What you need to do
Below are records; copy every line in them that holds the word "electron".

Information shown
Compound  Symmetry  System  Functional  Remark  Result
rock-salt NbC  Fm-3m  substitutional Pb on the Nb site (Pb_Nb), on 1 of 16 sublattice sites  SG4  -  density of states within about 0.4 eV of the Fermi level 0.369 states/eV per atom
monoclinic Sr-Ag-Zn compound Sr2AgZn  Pm  -  HSE  -  density of states within about 0.4 eV of the Fermi level 0.615 states/eV per atom
monoclinic MgGaAs (magnesium gallium arsenide)  C2  (001) surface plane, 22.5 Å thin film  HISS+SOC  -  electron affinity 2.94 eV
tetragonal Pd-Ni compound Pd2Ni (001)  I4/mmm  16.3 Å thin film  PBEsol+SOC  -  work function 5.14 eV
tetragonal Ta-Mn-Ir-Rh compound TaMnIrRh  I-4m2  neutral Mn antisite on the Rh site (Mn_Rh), periodic cell with 32 atoms  GGA-PBEsol  -  mean outward shift of the defect site's first shell of neighbours -0.016 Å; largest shift of a host atom 0.041 Å
rhombohedral LiBaSr3B3N6  R-3m  -  GGA-PBEsol  -  theoretical band gap 2.19 eV
monoclinic Ga2AlP3 (gallium aluminum phosphide)  Cm  neutral Al vacancy (V_Al) (site 1 of 2), 36-atom cell, chemical potentials of the pure elements  MS1  doubtful: it includes the strain energy of another functional's geometry  formation energy 5.37 eV
monoclinic GaAl2B3N6  Pm  neutral B antisite on the Al site (B_Al) (site 1 of 2), 24-atom cell, chemical potentials of the pure elements  LDA  doubtful: it includes the strain energy of another functional's geometry  formation energy 0.89 eV
triclinic MgPd4As2 (magnesium palladium arsenide)  P1  neutral As vacancy (V_As) (site 4 of 4), 28-atom cell, chemical potentials of the pure elements  GGA-PBEsol  -  formation energy 1.13 eV
tetragonal Ti-Ag-Al compound Ti4AgAl5  P4/mmm  neutral Al vacancy (V_Al) (site 1 of 3), periodic cell with 40 atoms  HISS  -  density of states within about 0.4 eV of the Fermi level 0.453 states/eV per atom
triclinic Ge4C  P-1  -  HSE  -  density of states within about 0.4 eV of the Fermi level 0.032 states/eV per atom
trirutile Cr2TeO6 (001)  -  18.3 Å thin film  HSE  doubtful: the cell's symmetry or starting geometry may have kept it from a lower structure  theoretical band gap 2.69 eV
orthorhombic LaCeInGe2 (lanthanum cerium indium germanide)  Cmmm  -  LDA  -  magnetic moment 0.10 μB/atom
hexagonal HfNb2WN4 (hafnium niobium tungsten nitride)  P-6m2  neutral W vacancy (V_W), periodic cell with 32 atoms  HSE12s  -  density of states within about 0.4 eV of the Fermi level 0.235 states/eV per atom
tetragonal Ru4Zn2SnGe (ruthenium zinc tin germanide)  P4/mmm  neutral Ge antisite on the Zn site (Ge_Zn) (8-fold site), 32-atom cell, chemical potentials of the pure elements  GGA-PBEsol  -  formation energy -0.89 eV
tetragonal AmOCl (101)  P4/nmm  10.2 Å thin film  GGA-PBEsol  doubtful  density of states within about 0.2 eV of the Fermi level 1.377 states/eV per atom; spin polarisation near the Fermi level 100 %
MgNbCo2  Fm-3m  -  HSE  doubtful: it includes the strain energy of another functional's geometry  formation energy -0.07 eV/atom
tetragonal Zr-Pd-Zn compound ZrPd6Zn  P4/mmm  neutral interstitial O (O_i), 32-atom cell, chemical potentials of the pure elements  GGA-PBEsol  -  formation energy -0.61 eV
monoclinic Mg-Y-Zn compound Mg7YZn5  Cm  neutral Zn antisite on the Mg site (Zn_Mg) (next to 7 Mg, 1 Y and 6 Zn), periodic cell with 26 atoms  HSE  -  density of states within about 0.4 eV of the Fermi level 0.264 states/eV per atom
hcp Ag (10-11)  P63/mmc  4.4 Å thin film  r²SCAN  -  density of states within about 0.2 eV of the Fermi level 0.304 states/eV per atom
Mg2Cd2HgS5  Cm  (010) surface, 8.2 Å film  rSCAN  -  ionization potential 6.45 eV
triclinic Cd4HgS2Se3  P1  neutral Se vacancy (V_Se) (site 2 of 3), 30-atom cell, chemical potentials of the pure elements  LDA  doubtful: it includes the strain energy of another functional's geometry  formation energy 2.58 eV
rhombohedral B4PAs2Sb (11-20)  R3m  5.1 Å thin film  HSE  -  theoretical band gap 0.00 eV
In5AlAs6  P31m  (10-10) surface, 12.7 Å film  N12-SX  -  electron affinity 3.63 eV
triclinic Cd2Zn4STe5  P1  -  HSE  -  theoretical widest gap near the Fermi level 1.786 eV; theoretical gap between filled and empty levels 1.786 eV
triclinic In4Sn3O12 (indium tin oxide)  P1  substitutional Mg on the In site (Mg_In) (site 3 of 4), on 1 of 8 sublattice sites  r2SCAN+D3(BJ)  -  net spin moment of the cell 1 μB; largest spin moment on one atom 0.436 μB
monoclinic AgNCO  P21/m  substitutional Cr on the Ag site (Cr_Ag), on 1 of 8 sublattice sites  HSE  -  theoretical widest gap near the Fermi level 2.301 eV; theoretical gap between filled and empty levels 2.301 eV; net spin moment of the cell 5 μB; largest spin moment on one atom 4.192 μB
cubic Cs2AgTlF6 (cesium silver thallium fluoride)  Fm-3m  substitutional Ga on the Tl site (Ga_Tl), on 1 of 4 sublattice sites  r²SCAN  -  lattice constant a 9.081 Å; mean distance from the doped site to its 6 nearest neighbours 1.922 Å; change in volume per atom -2.415 %
rhombohedral RbNbCl6 (rubidium niobium chloride)  R-3m  (11-20) surface plane, 14.4 Å thin film  OFR2  -  theoretical band gap 2.19 eV
Cu3Si  C2/m  -  r²SCAN  -  lattice constant a 5.084 Å; lattice constant b 5.089 Å; lattice constant c 7.612 Å
hexagonal Au-Sn-Bi compound Au2SnBi (11-20)  P-6m2  8.9 Å thin film  r²SCAN  -  density of states within about 0.2 eV of the Fermi level 0.412 states/eV per atom
tetragonal Ba2Au3Sn4Ge (barium gold tin germanide)  P-4m2  neutral Sn vacancy (V_Sn) (site 1 of 3), 30-atom cell, chemical potentials of the pure elements  r2SCAN+rVV10+SOC  doubtful: it includes the strain energy of another functional's geometry  formation energy 1.24 eV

Problem solution
monoclinic MgGaAs (magnesium gallium arsenide)  C2  (001) surface plane, 22.5 Å thin film  HISS+SOC  -  electron affinity 2.94 eV
In5AlAs6  P31m  (10-10) surface, 12.7 Å film  N12-SX  -  electron affinity 3.63 eV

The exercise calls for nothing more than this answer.